What you need to do.
Exactly the lines from the start of the data below through the line containing "Within DFT-PBEsol, the" must be returned, and no others.

(Saved data entries)
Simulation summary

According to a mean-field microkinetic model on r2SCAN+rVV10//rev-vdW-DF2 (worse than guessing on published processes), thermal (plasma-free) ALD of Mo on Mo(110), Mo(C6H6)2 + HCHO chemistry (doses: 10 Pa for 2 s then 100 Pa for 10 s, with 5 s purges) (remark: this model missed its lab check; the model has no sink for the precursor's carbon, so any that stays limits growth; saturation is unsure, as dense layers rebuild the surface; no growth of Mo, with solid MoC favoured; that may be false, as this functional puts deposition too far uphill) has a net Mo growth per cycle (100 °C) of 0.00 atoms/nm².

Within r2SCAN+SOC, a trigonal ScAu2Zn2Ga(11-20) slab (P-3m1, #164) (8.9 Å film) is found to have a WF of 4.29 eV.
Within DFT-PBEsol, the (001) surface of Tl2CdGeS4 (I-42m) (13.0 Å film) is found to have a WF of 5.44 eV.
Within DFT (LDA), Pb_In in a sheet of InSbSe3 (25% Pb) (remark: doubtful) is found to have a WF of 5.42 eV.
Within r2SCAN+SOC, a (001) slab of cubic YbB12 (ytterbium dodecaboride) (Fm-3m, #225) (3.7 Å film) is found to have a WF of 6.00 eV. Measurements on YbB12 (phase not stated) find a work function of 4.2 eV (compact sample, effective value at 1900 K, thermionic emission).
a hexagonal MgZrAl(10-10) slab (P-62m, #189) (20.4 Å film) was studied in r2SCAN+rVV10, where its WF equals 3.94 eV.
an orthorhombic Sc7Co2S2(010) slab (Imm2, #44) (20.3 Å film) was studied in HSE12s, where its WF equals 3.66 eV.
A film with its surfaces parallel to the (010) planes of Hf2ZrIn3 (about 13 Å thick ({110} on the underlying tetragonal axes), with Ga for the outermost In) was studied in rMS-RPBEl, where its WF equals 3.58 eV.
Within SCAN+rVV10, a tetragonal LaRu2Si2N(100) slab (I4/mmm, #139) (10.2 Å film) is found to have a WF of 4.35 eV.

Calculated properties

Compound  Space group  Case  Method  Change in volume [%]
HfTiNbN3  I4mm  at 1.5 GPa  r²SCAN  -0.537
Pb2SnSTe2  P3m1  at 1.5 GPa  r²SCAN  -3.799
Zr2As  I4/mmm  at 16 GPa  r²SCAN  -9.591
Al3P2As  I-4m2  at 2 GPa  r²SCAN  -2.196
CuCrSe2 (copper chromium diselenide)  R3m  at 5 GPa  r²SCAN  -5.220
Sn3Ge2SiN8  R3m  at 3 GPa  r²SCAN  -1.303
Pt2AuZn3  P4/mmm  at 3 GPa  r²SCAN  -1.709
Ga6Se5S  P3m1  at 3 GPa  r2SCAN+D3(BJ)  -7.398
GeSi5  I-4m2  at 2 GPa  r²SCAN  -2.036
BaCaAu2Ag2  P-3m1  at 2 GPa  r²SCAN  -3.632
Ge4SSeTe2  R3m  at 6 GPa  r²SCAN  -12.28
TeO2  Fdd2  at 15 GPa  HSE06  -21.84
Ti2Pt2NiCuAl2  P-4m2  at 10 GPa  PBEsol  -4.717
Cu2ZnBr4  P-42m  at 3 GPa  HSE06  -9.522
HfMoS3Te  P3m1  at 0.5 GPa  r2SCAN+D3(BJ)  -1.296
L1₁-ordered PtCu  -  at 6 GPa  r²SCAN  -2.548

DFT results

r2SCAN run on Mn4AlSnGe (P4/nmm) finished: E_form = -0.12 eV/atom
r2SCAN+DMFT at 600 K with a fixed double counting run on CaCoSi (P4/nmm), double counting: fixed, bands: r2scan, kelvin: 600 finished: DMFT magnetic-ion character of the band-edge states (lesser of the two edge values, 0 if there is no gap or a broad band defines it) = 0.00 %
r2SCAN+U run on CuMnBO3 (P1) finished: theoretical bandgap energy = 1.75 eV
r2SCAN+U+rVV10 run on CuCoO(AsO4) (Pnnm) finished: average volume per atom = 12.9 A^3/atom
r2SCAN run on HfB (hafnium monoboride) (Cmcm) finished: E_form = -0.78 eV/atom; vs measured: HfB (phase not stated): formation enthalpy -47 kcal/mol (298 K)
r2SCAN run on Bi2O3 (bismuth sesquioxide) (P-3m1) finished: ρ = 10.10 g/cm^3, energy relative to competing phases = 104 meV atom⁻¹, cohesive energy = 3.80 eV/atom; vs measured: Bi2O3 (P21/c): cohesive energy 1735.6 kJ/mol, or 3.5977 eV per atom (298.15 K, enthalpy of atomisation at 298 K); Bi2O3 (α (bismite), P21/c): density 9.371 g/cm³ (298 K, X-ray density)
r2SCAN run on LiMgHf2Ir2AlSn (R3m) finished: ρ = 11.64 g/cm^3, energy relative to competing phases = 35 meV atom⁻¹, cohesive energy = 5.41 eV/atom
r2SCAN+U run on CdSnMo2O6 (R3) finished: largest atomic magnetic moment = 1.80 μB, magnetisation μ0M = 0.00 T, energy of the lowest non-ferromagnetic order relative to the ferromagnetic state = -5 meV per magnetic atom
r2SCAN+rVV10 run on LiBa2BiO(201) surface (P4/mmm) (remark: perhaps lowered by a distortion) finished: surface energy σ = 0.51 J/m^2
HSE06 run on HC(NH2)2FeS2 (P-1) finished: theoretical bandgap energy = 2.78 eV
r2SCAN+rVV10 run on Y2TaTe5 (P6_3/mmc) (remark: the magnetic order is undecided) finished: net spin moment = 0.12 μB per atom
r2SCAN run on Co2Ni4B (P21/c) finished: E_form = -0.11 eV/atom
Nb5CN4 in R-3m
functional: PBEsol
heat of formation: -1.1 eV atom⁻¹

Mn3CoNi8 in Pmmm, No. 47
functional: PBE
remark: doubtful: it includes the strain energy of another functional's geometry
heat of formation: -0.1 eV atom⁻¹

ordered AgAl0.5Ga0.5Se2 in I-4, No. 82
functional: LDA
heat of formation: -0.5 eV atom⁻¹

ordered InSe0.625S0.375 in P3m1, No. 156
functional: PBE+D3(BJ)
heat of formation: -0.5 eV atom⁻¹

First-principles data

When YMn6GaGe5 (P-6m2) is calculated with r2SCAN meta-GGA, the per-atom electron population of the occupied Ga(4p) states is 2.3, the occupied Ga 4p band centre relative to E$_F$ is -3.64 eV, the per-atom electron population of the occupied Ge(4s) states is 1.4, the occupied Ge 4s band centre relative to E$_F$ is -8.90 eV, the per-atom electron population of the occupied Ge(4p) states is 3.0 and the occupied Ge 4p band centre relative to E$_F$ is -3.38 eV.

Output of the task.
Simulation summary

According to a mean-field microkinetic model on r2SCAN+rVV10//rev-vdW-DF2 (worse than guessing on published processes), thermal (plasma-free) ALD of Mo on Mo(110), Mo(C6H6)2 + HCHO chemistry (doses: 10 Pa for 2 s then 100 Pa for 10 s, with 5 s purges) (remark: this model missed its lab check; the model has no sink for the precursor's carbon, so any that stays limits growth; saturation is unsure, as dense layers rebuild the surface; no growth of Mo, with solid MoC favoured; that may be false, as this functional puts deposition too far uphill) has a net Mo growth per cycle (100 °C) of 0.00 atoms/nm².

Within r2SCAN+SOC, a trigonal ScAu2Zn2Ga(11-20) slab (P-3m1, #164) (8.9 Å film) is found to have a WF of 4.29 eV.
Within DFT-PBEsol, the (001) surface of Tl2CdGeS4 (I-42m) (13.0 Å film) is found to have a WF of 5.44 eV.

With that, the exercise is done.